### WHAT TO PRODUCE
Between the line containing "O 3.455 8.087 24.488" and the line containing "N 4.55 4.843 0.601" lies a run of lines; give that run again exactly, with both of those lines, and nothing else from the entries below.

START THE DATA

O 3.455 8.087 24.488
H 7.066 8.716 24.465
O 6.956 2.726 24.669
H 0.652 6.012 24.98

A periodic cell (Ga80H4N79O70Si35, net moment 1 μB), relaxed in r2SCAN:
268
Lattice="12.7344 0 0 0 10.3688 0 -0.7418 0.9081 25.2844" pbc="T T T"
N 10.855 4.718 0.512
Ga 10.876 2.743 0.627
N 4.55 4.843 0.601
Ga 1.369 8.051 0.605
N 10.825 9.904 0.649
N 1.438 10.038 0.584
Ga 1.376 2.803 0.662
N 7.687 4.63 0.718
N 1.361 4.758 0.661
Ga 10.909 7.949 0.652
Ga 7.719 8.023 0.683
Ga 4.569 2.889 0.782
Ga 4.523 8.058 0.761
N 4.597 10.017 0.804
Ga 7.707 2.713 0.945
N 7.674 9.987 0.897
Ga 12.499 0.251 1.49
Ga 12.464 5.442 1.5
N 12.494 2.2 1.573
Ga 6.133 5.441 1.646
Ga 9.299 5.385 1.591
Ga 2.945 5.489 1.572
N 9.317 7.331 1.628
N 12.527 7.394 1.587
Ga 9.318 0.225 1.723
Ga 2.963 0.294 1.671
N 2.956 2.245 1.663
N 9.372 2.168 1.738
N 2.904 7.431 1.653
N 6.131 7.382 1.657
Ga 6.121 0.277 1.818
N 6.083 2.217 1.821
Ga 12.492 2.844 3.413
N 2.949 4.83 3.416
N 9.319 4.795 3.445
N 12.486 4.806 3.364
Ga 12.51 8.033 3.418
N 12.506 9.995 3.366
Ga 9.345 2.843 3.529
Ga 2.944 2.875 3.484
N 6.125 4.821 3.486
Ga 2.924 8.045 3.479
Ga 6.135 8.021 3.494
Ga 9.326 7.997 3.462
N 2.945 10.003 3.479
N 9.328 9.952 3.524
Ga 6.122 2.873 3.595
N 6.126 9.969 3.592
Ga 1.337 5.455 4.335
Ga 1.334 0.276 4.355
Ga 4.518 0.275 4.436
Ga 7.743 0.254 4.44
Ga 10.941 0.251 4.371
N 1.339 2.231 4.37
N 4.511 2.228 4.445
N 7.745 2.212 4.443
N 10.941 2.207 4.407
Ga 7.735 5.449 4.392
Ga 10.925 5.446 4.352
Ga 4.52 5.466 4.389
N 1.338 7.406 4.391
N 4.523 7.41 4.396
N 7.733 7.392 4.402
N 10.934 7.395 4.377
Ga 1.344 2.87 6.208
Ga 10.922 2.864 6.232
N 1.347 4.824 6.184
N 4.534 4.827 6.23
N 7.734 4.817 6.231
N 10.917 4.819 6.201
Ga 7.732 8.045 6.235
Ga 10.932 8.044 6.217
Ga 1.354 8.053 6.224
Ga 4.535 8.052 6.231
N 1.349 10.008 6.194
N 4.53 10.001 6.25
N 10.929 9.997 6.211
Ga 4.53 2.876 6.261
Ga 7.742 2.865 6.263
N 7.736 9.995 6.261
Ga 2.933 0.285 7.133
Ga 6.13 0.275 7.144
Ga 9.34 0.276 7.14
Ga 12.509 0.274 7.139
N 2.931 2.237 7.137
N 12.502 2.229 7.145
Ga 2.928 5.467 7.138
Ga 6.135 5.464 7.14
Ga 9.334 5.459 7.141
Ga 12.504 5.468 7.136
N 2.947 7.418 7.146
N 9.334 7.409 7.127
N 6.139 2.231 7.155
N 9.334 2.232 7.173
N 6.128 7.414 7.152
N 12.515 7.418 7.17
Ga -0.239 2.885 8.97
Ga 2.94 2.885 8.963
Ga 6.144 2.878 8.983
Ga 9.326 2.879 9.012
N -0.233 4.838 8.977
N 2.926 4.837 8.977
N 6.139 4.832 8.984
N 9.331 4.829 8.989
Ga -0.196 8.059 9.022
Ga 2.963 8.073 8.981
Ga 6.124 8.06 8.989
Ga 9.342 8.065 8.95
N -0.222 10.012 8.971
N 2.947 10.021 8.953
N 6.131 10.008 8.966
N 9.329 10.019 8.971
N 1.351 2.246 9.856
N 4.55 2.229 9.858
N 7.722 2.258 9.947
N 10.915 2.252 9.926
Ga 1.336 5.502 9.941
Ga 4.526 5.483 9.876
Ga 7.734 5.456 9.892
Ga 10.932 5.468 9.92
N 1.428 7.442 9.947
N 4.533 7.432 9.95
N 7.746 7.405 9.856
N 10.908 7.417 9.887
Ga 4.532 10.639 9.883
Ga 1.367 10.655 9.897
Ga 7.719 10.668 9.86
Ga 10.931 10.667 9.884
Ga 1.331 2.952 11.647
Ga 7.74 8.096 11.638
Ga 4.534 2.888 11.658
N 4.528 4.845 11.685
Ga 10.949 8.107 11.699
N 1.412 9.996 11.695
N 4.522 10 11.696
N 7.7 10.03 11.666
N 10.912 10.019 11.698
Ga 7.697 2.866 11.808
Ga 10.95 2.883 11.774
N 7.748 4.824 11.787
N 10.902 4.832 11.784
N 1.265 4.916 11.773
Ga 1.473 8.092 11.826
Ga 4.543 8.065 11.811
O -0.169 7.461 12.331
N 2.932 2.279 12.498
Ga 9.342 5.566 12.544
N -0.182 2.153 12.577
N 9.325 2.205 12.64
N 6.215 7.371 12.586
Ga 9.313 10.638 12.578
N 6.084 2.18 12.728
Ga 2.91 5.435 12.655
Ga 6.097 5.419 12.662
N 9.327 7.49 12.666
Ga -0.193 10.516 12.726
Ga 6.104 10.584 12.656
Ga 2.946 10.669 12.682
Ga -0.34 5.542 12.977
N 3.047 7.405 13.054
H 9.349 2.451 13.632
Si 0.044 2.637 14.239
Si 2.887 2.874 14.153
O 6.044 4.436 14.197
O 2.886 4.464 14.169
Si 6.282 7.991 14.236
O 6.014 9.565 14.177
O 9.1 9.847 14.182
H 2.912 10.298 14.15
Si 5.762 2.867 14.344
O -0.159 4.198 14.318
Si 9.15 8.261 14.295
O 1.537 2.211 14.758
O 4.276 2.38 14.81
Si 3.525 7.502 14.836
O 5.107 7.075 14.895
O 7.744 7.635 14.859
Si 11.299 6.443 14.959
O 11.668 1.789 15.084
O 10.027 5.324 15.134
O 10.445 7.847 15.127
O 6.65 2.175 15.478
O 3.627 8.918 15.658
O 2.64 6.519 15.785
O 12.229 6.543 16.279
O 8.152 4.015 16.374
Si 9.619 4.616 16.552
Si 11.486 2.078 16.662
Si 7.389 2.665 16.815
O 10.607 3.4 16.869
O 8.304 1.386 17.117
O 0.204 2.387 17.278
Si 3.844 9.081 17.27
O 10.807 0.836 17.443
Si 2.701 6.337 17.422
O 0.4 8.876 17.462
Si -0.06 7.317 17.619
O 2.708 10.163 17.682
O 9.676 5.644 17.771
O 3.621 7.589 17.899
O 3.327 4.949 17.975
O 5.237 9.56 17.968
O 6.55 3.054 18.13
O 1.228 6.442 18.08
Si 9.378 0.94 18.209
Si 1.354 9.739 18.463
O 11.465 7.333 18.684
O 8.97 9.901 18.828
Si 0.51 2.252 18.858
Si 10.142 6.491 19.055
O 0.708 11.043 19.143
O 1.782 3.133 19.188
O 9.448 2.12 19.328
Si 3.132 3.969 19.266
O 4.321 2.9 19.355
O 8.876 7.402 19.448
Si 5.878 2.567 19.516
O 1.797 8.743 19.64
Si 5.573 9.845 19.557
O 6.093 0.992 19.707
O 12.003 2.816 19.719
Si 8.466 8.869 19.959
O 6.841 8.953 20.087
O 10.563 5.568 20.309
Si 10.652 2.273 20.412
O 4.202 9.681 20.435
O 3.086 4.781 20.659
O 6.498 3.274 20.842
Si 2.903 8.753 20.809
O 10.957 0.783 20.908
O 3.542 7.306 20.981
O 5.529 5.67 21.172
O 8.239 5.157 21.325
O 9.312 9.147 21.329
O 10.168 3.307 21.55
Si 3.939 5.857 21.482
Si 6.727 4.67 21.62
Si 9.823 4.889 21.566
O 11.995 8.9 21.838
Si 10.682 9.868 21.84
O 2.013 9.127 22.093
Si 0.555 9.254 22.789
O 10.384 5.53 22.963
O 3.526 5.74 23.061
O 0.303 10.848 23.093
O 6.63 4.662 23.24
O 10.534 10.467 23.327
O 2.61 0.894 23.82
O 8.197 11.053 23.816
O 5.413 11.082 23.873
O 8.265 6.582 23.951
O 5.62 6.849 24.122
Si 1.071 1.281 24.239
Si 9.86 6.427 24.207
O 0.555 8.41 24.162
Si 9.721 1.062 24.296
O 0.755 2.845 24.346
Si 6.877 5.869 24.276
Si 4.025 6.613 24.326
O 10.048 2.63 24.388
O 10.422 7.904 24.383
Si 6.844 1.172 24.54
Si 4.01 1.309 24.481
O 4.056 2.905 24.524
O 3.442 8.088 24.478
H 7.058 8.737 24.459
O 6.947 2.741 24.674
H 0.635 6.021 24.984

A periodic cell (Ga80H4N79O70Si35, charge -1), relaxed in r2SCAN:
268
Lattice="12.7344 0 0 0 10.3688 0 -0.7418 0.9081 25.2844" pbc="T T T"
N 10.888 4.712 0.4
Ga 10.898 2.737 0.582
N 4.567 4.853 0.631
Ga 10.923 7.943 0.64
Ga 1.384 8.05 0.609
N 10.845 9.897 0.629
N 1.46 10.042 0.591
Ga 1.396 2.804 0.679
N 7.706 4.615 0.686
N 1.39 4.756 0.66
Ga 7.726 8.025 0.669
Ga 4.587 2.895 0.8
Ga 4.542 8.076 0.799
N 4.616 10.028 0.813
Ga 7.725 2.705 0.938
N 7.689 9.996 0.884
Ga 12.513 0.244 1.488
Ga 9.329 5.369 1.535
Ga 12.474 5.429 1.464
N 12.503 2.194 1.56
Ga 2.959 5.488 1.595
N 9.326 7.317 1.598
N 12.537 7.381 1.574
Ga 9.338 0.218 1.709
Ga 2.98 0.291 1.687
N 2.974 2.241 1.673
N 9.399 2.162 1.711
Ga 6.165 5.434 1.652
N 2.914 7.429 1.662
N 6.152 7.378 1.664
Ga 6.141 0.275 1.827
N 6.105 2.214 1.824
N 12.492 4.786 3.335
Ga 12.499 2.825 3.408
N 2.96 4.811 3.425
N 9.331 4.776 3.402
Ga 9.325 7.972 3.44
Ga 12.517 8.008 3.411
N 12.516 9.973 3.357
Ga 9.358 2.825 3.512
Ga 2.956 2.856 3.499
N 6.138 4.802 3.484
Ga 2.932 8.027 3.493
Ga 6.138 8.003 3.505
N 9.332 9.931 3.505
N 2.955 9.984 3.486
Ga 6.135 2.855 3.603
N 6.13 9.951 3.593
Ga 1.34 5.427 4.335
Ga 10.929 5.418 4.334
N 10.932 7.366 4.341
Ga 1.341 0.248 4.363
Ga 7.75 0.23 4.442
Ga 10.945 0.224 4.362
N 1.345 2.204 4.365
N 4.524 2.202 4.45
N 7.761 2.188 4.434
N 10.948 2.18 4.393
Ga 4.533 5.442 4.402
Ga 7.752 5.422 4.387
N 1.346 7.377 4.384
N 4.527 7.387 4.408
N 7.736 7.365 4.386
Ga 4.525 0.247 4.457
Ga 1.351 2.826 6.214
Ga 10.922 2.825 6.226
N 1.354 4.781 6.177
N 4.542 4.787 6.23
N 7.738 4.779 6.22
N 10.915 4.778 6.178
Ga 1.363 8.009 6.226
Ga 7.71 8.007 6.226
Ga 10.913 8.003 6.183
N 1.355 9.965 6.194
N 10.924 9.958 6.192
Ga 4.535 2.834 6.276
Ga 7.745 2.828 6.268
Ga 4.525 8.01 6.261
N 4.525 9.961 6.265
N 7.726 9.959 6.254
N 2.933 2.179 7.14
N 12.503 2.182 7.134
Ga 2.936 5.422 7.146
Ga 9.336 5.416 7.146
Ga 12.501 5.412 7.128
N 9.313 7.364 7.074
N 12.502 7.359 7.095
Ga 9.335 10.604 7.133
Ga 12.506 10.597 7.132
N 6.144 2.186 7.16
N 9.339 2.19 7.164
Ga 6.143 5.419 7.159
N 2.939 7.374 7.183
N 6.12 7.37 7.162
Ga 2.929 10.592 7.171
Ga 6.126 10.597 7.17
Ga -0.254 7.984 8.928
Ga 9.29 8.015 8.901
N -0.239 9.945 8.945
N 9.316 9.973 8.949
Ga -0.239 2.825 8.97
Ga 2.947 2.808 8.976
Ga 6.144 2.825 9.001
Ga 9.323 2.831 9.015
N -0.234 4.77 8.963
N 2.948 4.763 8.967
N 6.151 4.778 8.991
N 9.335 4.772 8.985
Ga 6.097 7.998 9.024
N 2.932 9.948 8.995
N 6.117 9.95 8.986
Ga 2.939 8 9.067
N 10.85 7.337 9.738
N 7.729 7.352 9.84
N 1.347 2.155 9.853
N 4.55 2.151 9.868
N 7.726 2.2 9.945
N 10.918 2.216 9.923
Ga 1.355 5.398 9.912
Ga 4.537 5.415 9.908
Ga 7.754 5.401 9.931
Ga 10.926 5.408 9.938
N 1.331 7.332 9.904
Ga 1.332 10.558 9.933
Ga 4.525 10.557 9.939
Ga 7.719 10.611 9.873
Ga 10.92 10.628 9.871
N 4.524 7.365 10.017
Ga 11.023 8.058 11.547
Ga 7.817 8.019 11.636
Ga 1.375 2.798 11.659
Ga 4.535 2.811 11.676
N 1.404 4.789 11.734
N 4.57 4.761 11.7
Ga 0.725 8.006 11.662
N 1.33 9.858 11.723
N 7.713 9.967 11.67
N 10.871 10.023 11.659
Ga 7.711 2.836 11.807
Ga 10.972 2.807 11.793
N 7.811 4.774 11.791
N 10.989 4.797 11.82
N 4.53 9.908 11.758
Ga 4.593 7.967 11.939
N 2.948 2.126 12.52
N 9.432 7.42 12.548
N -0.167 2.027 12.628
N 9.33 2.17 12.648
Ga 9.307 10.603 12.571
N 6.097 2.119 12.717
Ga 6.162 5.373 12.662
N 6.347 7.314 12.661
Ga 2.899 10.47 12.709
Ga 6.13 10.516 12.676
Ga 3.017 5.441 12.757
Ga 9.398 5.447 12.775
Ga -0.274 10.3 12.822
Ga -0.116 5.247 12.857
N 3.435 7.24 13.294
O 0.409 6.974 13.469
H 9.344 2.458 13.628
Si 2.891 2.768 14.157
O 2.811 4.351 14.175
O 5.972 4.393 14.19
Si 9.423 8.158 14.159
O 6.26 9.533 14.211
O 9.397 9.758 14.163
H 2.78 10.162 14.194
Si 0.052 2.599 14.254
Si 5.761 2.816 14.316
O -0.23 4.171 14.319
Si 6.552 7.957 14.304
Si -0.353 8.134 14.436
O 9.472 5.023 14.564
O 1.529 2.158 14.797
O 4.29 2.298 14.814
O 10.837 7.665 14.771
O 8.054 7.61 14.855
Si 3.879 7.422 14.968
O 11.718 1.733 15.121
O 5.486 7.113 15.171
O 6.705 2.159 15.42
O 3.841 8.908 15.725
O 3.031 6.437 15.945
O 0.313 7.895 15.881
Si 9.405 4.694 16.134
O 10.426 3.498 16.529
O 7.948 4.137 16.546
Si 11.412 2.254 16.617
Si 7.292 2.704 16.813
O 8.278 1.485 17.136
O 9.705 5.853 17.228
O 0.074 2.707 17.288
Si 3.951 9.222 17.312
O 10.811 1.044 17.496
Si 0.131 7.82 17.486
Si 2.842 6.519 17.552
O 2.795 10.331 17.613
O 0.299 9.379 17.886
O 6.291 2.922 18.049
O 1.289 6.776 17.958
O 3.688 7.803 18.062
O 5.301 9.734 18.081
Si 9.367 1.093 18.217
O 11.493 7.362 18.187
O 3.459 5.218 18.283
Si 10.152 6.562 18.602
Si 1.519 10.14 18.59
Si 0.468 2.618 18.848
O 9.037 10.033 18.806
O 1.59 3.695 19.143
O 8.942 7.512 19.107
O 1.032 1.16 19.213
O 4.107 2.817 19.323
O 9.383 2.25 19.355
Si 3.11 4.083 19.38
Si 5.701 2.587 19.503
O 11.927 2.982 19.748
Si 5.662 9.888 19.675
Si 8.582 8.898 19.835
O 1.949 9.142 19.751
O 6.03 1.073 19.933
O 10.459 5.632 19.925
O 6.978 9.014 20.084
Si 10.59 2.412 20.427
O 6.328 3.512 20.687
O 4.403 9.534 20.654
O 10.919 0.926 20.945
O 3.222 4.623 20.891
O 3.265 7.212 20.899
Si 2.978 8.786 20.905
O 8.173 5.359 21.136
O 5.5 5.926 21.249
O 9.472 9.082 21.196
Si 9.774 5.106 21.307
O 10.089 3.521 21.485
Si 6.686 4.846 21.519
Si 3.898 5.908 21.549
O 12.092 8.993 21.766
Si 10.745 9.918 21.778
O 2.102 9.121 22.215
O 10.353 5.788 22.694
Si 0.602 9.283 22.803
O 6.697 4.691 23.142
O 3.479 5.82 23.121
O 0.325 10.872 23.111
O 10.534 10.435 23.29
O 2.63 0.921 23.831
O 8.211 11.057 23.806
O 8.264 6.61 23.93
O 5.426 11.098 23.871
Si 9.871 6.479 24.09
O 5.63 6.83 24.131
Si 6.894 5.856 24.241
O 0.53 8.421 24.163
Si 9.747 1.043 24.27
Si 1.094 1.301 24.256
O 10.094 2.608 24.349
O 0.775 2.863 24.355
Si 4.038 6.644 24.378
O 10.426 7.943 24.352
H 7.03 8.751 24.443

END THE DATA
START THE DATA

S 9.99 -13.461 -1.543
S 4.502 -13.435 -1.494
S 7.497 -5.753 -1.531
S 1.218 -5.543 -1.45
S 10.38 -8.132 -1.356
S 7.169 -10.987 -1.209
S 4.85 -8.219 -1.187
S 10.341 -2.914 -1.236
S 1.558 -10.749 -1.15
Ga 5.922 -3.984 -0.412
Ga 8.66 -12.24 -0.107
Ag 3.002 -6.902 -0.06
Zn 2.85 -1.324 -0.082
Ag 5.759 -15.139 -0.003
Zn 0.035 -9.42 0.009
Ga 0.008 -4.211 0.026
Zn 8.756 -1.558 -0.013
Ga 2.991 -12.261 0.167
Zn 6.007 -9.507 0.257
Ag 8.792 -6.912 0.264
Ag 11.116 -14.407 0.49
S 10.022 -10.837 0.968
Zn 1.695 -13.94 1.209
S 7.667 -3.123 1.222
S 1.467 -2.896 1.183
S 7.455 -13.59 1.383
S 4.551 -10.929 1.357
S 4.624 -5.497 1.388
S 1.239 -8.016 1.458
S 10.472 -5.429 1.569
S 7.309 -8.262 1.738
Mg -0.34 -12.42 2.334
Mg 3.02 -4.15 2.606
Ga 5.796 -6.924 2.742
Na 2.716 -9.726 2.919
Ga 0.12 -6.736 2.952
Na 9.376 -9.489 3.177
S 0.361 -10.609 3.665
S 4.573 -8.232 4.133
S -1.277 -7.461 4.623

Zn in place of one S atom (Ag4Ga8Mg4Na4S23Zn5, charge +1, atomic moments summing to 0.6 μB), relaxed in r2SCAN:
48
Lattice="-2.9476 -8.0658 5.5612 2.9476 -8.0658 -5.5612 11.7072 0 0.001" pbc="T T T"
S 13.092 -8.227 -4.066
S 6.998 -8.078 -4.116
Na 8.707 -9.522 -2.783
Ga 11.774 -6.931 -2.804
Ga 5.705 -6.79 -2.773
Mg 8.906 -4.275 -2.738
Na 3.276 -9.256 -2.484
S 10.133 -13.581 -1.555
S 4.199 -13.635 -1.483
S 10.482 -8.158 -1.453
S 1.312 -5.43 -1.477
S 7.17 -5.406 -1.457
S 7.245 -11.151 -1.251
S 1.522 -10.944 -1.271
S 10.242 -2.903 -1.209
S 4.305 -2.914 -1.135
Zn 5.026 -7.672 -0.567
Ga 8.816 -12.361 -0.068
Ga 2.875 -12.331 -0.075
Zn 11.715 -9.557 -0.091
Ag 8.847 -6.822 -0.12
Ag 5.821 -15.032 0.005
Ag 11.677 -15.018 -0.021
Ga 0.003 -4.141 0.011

END THE DATA

### SOLUTION TO THIS PROBLEM
O 3.455 8.087 24.488
H 7.066 8.716 24.465
O 6.956 2.726 24.669
H 0.652 6.012 24.98

A periodic cell (Ga80H4N79O70Si35, net moment 1 μB), relaxed in r2SCAN:
268
Lattice="12.7344 0 0 0 10.3688 0 -0.7418 0.9081 25.2844" pbc="T T T"
N 10.855 4.718 0.512
Ga 10.876 2.743 0.627
N 4.55 4.843 0.601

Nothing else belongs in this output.